Which lines of the data hold the word "amorphous"? Copy all of them.

--- RECORD EXCERPTS ---
+---+

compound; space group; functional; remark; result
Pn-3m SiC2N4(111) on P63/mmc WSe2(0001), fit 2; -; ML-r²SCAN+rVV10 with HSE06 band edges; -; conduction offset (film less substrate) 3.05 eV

+---+

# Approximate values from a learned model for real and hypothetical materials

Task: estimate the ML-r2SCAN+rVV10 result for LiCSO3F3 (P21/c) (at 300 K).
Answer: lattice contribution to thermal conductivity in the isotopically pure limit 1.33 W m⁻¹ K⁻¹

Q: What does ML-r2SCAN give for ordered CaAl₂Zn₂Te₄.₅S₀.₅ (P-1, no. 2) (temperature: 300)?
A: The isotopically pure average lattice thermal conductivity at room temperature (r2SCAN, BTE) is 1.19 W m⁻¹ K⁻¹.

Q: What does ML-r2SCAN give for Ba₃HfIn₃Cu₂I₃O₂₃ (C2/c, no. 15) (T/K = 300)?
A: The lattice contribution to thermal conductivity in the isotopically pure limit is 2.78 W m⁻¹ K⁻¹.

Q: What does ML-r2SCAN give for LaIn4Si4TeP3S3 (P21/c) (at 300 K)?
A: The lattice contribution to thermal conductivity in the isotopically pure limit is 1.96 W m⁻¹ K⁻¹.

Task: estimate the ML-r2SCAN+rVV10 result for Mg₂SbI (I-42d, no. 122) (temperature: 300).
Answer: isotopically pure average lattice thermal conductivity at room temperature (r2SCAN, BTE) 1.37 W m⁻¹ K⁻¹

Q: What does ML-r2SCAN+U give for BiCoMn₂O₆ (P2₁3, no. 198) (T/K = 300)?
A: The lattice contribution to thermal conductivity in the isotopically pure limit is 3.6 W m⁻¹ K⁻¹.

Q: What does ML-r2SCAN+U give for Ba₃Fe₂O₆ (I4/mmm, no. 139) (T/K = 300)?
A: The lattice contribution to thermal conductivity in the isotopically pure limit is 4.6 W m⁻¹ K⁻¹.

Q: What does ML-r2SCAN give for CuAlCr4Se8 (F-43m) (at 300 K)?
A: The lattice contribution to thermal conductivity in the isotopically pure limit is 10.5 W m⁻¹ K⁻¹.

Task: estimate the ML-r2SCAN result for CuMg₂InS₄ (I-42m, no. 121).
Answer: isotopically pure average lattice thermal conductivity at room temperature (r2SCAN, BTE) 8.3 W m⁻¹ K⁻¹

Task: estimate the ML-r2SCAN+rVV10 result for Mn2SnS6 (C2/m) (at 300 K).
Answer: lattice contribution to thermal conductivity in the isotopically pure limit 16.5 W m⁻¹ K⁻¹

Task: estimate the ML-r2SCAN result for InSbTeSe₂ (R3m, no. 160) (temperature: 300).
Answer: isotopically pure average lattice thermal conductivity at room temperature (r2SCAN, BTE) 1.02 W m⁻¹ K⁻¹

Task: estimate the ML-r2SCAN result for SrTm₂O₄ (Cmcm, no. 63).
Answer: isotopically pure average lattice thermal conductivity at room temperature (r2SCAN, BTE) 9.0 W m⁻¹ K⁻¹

+---+

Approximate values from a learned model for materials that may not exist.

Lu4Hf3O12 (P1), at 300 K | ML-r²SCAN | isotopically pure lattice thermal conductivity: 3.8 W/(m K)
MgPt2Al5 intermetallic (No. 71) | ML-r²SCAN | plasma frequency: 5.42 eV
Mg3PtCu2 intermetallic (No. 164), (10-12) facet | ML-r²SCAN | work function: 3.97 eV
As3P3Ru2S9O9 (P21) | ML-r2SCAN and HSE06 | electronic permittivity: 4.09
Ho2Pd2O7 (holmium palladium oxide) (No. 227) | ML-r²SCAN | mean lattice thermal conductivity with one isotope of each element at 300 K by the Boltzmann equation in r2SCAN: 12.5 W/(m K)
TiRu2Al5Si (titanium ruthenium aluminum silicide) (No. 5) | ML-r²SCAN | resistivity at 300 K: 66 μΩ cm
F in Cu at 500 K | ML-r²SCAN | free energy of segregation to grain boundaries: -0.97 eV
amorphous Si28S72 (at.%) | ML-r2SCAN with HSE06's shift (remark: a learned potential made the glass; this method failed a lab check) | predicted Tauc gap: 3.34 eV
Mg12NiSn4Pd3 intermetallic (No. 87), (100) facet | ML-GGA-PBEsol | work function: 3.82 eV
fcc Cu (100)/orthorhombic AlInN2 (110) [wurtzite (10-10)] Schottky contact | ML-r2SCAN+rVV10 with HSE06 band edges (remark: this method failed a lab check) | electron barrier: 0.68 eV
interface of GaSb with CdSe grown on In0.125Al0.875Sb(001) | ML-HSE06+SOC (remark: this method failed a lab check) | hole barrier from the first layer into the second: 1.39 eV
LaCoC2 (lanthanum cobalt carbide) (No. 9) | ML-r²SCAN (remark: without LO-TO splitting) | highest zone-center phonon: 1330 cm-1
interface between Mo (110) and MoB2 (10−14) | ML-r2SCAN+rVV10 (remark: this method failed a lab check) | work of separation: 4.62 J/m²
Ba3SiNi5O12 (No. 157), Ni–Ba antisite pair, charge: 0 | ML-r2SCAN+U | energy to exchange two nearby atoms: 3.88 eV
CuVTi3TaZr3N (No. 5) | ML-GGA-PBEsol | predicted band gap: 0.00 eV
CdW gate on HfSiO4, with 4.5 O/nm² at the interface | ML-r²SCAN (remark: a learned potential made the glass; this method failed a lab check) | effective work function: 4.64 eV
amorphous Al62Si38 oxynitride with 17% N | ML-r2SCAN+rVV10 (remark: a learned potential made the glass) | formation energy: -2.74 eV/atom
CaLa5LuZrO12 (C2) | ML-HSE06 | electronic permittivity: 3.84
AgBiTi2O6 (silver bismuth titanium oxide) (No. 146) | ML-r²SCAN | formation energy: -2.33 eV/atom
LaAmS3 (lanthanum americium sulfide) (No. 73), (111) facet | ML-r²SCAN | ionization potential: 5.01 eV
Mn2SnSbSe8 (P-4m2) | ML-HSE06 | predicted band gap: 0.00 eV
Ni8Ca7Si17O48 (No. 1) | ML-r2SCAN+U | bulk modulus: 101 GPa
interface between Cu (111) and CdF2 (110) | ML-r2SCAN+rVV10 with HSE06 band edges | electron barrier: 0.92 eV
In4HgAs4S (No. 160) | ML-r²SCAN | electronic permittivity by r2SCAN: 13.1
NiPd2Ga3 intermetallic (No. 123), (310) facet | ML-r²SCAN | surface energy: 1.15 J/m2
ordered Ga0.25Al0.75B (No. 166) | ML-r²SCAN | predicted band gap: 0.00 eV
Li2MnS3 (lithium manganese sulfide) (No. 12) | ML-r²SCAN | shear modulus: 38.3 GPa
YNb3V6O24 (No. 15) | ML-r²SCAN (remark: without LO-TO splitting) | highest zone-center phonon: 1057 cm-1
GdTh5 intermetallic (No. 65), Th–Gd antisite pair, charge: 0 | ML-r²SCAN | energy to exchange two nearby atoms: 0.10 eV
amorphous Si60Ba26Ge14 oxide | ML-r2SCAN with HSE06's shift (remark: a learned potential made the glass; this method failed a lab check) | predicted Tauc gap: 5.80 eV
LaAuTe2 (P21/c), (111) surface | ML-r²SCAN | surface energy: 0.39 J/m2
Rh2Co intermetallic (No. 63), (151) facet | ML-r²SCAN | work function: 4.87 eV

+---+

--- RESPONSE TO THIS TASK ---
amorphous Si28S72 (at.%) | ML-r2SCAN with HSE06's shift (remark: a learned potential made the glass; this method failed a lab check) | predicted Tauc gap: 3.34 eV
amorphous Al62Si38 oxynitride with 17% N | ML-r2SCAN+rVV10 (remark: a learned potential made the glass) | formation energy: -2.74 eV/atom
amorphous Si60Ba26Ge14 oxide | ML-r2SCAN with HSE06's shift (remark: a learned potential made the glass; this method failed a lab check) | predicted Tauc gap: 5.80 eV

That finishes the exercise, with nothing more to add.